Required work
From the data underneath, reproduce exactly the stretch that begins at the line with "Task: estimate the r2SCAN meta-GGA result for monoclinic ZnSnO2" and ends after the line with "100 nm 0.92".

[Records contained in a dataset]

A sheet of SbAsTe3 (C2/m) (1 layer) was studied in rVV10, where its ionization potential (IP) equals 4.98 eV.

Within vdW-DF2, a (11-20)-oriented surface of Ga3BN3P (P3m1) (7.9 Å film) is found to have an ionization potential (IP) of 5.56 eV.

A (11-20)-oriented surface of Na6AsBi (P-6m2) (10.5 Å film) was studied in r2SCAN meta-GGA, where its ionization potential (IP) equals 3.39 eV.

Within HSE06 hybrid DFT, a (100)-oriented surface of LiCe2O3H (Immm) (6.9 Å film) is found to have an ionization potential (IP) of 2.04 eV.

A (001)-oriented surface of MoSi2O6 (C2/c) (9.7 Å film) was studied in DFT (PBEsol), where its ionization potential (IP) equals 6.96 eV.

==

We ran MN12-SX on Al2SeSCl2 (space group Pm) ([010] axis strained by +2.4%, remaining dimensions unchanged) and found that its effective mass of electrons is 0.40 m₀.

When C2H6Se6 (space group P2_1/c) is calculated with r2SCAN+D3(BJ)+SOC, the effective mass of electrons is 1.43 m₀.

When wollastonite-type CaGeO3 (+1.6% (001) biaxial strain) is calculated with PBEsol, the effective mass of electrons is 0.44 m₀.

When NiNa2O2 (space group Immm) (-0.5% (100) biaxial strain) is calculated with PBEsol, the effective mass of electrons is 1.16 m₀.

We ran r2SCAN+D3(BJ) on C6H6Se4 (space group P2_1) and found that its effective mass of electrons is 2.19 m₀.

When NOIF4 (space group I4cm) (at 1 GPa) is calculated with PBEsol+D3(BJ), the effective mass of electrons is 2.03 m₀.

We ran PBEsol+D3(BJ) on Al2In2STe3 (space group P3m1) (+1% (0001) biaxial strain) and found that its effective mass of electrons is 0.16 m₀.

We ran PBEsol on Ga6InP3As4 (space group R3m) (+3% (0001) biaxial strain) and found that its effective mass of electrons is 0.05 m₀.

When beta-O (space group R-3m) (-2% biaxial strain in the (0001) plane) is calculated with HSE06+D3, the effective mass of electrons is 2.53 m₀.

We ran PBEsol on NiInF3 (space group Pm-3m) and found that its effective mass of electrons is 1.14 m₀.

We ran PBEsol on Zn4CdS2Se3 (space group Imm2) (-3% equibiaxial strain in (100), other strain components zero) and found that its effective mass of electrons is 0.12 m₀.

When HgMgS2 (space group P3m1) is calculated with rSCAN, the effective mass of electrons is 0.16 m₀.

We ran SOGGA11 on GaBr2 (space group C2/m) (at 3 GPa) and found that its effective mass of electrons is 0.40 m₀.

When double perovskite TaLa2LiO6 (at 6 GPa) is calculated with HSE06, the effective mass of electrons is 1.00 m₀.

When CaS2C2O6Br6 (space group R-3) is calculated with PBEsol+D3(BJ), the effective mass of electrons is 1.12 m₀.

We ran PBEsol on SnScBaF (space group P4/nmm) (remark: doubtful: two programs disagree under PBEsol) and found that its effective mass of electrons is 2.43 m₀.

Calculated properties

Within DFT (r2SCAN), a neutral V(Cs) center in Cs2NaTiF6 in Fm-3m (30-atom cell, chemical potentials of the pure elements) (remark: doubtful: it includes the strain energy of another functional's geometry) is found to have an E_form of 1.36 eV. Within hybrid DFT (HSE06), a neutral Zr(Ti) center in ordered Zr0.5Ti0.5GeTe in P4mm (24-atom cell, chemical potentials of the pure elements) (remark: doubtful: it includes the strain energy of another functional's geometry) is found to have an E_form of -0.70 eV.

==

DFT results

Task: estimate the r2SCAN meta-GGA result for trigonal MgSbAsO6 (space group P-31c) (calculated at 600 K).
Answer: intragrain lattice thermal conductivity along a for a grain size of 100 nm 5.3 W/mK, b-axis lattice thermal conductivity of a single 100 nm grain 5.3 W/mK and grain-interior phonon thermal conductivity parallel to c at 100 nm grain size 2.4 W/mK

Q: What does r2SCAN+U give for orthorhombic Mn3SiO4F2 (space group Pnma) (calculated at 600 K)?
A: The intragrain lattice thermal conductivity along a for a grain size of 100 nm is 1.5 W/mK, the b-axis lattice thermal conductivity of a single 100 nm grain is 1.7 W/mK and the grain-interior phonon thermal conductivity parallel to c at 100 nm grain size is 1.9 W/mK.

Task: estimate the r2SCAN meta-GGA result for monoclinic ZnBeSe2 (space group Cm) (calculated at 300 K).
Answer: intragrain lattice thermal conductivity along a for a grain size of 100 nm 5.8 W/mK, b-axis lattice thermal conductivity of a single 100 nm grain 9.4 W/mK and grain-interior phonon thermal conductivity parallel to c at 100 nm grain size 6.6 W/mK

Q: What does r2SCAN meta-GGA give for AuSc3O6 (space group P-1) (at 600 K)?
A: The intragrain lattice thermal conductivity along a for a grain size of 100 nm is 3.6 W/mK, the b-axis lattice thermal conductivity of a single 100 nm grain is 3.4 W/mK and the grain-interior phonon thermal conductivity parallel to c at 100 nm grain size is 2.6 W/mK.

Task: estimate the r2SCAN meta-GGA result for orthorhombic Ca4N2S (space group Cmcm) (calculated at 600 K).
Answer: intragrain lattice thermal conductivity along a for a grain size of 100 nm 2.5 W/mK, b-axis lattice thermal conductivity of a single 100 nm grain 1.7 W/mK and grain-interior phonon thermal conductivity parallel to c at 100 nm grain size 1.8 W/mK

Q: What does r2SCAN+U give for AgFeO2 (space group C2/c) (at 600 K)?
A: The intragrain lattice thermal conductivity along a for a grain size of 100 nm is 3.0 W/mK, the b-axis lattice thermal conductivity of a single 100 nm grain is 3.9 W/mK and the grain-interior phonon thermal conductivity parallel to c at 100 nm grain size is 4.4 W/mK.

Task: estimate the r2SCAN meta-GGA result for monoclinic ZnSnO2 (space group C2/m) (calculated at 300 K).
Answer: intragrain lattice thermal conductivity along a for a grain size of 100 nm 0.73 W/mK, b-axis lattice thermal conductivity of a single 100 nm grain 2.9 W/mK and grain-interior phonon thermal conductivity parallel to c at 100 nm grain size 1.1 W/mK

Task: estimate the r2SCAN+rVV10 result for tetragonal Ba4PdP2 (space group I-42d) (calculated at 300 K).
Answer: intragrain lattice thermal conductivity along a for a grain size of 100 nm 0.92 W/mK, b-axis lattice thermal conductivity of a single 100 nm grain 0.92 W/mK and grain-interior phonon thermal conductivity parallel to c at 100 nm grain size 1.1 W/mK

Solution to this exercise
Task: estimate the r2SCAN meta-GGA result for monoclinic ZnSnO2 (space group C2/m) (calculated at 300 K).
Answer: intragrain lattice thermal conductivity along a for a grain size of 100 nm 0.73 W/mK, b-axis lattice thermal conductivity of a single 100 nm grain 2.9 W/mK and grain-interior phonon thermal conductivity parallel to c at 100 nm grain size 1.1 W/mK

Task: estimate the r2SCAN+rVV10 result for tetragonal Ba4PdP2 (space group I-42d) (calculated at 300 K).
Answer: intragrain lattice thermal conductivity along a for a grain size of 100 nm 0.92 W/mK, b-axis lattice thermal conductivity of a single 100 nm grain 0.92 W/mK and grain-interior phonon thermal conductivity parallel to c at 100 nm grain size 1.1 W/mK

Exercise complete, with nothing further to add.